__TASK BRIEF__.
Beginning with the opening line, restate the following material exactly, up through the line that contains "When cubic ordered".

--- THE DATA Enclosed Below ---

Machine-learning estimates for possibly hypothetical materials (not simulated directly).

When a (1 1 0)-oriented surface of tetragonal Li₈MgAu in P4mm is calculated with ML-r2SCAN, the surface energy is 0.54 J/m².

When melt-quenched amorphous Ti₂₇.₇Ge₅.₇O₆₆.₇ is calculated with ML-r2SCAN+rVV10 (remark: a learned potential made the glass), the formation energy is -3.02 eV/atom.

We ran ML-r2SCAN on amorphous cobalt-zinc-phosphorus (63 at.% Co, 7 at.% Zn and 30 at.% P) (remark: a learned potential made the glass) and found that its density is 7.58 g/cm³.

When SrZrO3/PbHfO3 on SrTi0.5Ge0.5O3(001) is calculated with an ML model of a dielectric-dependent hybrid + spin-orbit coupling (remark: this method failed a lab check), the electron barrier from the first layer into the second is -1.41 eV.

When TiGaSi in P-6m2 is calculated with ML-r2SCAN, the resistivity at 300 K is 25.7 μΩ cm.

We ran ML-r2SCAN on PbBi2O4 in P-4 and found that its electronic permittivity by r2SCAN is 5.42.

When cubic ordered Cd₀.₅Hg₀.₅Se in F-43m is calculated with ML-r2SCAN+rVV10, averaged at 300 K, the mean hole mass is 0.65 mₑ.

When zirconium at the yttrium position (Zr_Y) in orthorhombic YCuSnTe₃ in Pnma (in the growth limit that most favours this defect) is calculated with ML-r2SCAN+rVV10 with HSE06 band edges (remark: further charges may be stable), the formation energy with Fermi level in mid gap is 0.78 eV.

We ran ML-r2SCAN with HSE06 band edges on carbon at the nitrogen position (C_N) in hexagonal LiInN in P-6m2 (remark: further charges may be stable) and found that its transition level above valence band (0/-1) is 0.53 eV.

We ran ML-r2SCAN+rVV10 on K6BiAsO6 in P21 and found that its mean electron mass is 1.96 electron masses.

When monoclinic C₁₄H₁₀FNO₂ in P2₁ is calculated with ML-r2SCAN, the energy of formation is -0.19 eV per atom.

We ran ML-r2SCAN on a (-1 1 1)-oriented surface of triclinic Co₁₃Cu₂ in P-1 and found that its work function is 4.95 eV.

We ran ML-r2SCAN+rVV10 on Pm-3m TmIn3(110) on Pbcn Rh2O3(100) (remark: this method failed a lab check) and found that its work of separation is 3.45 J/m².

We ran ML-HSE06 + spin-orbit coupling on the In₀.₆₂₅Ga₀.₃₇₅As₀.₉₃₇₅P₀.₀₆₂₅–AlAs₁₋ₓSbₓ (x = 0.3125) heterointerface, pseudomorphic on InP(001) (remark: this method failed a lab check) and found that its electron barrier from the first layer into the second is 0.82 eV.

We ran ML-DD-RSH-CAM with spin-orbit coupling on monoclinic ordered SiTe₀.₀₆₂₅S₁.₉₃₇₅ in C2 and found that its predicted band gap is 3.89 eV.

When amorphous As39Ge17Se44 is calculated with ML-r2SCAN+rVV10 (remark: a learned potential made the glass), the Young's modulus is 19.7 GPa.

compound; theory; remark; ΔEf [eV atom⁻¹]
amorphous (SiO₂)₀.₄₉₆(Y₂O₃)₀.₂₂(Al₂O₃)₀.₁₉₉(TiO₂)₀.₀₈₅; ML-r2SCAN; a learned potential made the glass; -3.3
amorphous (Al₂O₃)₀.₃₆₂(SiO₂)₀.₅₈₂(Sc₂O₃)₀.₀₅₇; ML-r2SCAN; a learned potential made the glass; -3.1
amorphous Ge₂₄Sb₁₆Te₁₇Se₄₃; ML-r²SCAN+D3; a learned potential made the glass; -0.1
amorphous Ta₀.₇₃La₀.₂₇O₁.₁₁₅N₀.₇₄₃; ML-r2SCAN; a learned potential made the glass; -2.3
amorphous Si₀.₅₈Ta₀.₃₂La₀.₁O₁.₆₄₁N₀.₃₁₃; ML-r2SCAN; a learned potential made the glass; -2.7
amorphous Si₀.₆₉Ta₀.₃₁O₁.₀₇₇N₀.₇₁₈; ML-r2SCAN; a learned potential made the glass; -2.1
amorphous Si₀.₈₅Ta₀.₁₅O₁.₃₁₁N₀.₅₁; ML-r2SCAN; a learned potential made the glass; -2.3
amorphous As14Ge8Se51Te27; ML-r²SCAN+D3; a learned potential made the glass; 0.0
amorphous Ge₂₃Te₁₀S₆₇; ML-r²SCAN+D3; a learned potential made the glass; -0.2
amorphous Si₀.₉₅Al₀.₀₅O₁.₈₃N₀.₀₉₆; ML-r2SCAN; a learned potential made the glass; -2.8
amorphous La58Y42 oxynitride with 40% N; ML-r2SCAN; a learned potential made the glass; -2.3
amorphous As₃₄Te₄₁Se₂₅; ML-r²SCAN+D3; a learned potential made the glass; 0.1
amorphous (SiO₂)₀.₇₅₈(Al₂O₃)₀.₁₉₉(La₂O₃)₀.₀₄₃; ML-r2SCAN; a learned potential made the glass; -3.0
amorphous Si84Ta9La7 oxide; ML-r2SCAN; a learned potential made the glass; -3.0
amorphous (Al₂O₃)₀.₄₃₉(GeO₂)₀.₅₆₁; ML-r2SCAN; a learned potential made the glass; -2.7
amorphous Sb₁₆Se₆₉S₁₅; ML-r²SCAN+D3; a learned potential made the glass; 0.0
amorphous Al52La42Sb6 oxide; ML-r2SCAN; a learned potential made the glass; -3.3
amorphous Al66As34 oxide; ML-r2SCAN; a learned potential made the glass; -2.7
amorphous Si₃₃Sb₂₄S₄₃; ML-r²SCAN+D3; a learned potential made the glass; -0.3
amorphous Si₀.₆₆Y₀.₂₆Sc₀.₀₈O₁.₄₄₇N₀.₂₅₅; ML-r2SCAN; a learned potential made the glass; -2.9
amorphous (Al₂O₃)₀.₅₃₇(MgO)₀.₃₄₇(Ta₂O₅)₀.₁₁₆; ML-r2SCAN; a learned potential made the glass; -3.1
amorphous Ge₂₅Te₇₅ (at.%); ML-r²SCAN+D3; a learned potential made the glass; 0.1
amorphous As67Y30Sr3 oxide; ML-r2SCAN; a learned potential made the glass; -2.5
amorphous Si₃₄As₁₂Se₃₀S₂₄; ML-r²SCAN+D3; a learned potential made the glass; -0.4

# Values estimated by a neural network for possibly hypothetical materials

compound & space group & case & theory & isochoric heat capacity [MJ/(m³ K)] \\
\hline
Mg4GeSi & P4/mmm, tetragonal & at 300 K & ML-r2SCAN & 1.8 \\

--- End of Enclosed THE DATA ---

__SOLUTION FOR THIS EXERCISE__.
Machine-learning estimates for possibly hypothetical materials (not simulated directly).

When a (1 1 0)-oriented surface of tetragonal Li₈MgAu in P4mm is calculated with ML-r2SCAN, the surface energy is 0.54 J/m².

When melt-quenched amorphous Ti₂₇.₇Ge₅.₇O₆₆.₇ is calculated with ML-r2SCAN+rVV10 (remark: a learned potential made the glass), the formation energy is -3.02 eV/atom.

We ran ML-r2SCAN on amorphous cobalt-zinc-phosphorus (63 at.% Co, 7 at.% Zn and 30 at.% P) (remark: a learned potential made the glass) and found that its density is 7.58 g/cm³.

When SrZrO3/PbHfO3 on SrTi0.5Ge0.5O3(001) is calculated with an ML model of a dielectric-dependent hybrid + spin-orbit coupling (remark: this method failed a lab check), the electron barrier from the first layer into the second is -1.41 eV.

When TiGaSi in P-6m2 is calculated with ML-r2SCAN, the resistivity at 300 K is 25.7 μΩ cm.

We ran ML-r2SCAN on PbBi2O4 in P-4 and found that its electronic permittivity by r2SCAN is 5.42.

When cubic ordered Cd₀.₅Hg₀.₅Se in F-43m is calculated with ML-r2SCAN+rVV10, averaged at 300 K, the mean hole mass is 0.65 mₑ.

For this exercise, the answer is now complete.